▶ WHAT YOU WILL DO:
From the line containing "## the reaction" down to the line containing "unit coverages): 1.7" in the records below, reproduce every line exactly, ends included, and omit all others.

Excerpts from a dataset:
|---|
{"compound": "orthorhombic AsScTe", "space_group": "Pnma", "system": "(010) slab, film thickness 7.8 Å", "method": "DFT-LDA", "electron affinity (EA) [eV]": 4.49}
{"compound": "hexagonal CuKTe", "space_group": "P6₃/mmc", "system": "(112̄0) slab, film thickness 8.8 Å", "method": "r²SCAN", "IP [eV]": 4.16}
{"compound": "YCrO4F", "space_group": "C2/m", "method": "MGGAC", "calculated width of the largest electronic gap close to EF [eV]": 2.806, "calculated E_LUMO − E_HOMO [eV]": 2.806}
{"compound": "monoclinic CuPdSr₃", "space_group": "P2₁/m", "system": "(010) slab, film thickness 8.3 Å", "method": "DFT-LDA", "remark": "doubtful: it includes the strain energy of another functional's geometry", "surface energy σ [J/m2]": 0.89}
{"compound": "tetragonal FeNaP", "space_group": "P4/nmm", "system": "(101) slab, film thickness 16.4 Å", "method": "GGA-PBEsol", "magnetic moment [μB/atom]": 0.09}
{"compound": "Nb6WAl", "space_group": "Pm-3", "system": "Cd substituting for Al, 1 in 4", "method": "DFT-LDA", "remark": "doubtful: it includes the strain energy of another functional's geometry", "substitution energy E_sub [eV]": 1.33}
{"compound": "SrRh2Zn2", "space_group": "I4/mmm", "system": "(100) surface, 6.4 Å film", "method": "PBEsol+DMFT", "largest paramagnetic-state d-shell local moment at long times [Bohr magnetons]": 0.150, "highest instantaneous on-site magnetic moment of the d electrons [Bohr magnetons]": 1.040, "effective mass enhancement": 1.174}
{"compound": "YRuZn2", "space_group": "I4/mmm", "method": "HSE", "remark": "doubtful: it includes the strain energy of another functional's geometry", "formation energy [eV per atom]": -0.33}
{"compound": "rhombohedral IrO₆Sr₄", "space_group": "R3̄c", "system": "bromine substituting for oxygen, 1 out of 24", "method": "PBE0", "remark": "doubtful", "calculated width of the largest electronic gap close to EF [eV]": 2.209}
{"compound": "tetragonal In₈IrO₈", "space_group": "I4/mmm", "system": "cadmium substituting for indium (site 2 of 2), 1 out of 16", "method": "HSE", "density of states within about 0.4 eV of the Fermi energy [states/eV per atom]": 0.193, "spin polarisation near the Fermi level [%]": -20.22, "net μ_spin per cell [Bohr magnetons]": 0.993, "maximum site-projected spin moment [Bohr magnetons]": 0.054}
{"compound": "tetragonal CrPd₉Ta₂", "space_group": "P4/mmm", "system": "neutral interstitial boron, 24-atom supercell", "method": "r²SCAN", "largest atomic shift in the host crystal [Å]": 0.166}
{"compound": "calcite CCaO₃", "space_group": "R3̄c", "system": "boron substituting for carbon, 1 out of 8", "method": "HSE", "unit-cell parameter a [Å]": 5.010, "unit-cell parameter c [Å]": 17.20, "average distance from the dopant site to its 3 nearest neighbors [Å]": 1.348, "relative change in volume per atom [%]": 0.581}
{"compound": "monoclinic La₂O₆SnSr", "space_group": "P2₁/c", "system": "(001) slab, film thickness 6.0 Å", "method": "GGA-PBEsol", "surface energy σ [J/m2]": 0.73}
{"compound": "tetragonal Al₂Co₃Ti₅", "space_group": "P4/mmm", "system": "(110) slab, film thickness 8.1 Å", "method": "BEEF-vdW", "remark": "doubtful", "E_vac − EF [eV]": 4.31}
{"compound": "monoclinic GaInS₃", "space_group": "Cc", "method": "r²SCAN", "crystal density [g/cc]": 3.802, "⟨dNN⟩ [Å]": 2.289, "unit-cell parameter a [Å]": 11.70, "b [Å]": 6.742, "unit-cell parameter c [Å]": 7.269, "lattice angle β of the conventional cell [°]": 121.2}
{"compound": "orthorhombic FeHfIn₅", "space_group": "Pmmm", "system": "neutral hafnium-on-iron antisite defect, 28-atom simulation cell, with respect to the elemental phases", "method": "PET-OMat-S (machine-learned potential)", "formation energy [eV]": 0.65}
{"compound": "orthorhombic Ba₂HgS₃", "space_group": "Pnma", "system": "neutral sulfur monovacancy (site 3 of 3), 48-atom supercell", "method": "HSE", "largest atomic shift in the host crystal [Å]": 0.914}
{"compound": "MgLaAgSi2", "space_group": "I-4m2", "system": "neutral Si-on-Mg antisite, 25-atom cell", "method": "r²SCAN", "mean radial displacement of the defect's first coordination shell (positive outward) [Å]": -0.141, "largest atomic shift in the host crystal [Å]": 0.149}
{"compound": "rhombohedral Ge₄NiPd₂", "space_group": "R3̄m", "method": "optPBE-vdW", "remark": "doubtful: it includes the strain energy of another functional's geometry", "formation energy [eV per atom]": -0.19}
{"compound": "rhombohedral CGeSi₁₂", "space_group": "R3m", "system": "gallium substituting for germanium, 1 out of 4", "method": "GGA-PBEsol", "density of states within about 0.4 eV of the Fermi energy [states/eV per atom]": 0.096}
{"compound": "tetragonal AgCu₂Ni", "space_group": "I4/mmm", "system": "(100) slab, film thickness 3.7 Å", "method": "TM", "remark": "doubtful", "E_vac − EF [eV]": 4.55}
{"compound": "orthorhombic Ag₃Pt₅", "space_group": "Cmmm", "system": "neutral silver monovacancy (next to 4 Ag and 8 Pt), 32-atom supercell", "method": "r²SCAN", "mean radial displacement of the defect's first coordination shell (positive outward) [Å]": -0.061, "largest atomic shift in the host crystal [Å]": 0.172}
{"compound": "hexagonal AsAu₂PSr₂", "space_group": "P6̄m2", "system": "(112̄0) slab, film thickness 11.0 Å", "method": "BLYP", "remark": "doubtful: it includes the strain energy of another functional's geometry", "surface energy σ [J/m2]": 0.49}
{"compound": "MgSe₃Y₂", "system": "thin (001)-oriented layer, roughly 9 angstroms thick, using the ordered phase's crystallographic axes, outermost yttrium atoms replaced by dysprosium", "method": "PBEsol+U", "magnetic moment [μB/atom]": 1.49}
|---|
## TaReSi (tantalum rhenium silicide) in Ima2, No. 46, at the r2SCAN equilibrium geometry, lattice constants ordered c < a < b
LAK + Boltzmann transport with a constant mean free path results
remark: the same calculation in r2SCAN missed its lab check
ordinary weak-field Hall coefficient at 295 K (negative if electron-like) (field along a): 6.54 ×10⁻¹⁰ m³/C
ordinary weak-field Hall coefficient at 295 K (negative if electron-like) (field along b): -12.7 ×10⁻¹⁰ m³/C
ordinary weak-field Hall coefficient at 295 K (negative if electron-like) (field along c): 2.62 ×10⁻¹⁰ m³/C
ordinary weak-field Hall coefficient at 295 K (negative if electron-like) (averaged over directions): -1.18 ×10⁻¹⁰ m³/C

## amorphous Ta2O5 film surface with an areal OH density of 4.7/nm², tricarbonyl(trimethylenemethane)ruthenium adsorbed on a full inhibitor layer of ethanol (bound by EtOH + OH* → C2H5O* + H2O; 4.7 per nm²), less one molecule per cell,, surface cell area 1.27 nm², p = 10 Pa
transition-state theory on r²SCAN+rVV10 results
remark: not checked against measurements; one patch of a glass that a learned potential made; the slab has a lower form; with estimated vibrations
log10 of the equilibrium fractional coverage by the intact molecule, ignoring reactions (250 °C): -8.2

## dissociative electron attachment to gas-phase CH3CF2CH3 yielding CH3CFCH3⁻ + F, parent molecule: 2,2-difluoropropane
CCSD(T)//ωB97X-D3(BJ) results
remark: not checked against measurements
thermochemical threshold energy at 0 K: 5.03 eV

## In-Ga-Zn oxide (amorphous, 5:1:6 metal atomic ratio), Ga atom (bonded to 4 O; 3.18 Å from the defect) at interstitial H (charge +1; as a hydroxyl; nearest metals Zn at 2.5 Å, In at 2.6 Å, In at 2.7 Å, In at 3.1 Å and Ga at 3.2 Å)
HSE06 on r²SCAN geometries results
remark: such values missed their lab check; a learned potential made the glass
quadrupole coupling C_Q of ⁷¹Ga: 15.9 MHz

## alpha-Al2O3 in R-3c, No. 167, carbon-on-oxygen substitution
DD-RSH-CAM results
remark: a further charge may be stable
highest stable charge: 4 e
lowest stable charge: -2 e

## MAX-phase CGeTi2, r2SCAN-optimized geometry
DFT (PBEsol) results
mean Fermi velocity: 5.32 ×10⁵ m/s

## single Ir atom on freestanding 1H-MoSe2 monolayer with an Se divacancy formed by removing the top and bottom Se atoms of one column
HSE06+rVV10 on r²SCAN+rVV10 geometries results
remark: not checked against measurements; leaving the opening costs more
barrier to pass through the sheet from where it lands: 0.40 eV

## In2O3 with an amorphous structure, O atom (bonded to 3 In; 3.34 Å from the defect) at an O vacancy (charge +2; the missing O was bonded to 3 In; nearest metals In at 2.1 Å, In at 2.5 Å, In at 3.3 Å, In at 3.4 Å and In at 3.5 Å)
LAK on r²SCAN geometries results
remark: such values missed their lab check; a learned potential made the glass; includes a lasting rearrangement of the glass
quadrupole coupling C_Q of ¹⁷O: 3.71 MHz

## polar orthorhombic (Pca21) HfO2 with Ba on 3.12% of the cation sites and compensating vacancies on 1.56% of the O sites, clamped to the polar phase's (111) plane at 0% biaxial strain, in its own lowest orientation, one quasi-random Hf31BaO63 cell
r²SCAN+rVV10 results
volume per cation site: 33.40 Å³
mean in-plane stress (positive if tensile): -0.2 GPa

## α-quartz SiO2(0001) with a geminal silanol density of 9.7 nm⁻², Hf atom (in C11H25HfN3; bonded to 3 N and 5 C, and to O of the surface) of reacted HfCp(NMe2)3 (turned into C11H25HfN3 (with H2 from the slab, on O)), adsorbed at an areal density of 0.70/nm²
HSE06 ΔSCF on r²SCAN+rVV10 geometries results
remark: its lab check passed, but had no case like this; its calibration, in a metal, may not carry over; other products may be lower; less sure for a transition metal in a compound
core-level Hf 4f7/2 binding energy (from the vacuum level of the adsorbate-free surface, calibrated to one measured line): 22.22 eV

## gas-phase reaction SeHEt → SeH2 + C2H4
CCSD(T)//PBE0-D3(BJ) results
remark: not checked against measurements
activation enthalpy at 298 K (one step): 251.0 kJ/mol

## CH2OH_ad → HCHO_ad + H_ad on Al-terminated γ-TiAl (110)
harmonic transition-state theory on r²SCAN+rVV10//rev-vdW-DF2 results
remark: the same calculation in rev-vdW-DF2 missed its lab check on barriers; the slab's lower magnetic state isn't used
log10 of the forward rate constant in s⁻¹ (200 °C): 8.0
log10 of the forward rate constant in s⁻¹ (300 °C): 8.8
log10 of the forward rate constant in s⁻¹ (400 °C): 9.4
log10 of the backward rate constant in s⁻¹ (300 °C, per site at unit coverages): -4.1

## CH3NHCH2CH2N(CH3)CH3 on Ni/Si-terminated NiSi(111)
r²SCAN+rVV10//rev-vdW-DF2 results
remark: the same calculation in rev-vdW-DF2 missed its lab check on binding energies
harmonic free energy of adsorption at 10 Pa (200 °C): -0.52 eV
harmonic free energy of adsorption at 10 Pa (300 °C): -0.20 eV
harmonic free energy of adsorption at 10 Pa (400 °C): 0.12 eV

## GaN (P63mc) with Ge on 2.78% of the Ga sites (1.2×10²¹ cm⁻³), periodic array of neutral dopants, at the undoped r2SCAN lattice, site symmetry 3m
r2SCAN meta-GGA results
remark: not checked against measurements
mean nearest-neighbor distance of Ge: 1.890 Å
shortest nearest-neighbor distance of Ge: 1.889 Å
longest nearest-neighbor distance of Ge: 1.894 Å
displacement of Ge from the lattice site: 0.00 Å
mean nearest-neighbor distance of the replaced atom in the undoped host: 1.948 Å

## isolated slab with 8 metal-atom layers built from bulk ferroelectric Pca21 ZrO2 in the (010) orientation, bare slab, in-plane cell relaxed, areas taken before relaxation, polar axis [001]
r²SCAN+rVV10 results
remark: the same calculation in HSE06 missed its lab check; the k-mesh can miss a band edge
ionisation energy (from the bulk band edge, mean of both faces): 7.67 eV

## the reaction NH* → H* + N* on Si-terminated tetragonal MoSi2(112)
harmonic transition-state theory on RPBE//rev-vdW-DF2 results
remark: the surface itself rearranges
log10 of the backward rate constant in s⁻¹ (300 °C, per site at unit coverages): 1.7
|---|
▶ PROBLEM SOLUTION:
## the reaction NH* → H* + N* on Si-terminated tetragonal MoSi2(112)
harmonic transition-state theory on RPBE//rev-vdW-DF2 results
remark: the surface itself rearranges
log10 of the backward rate constant in s⁻¹ (300 °C, per site at unit coverages): 1.7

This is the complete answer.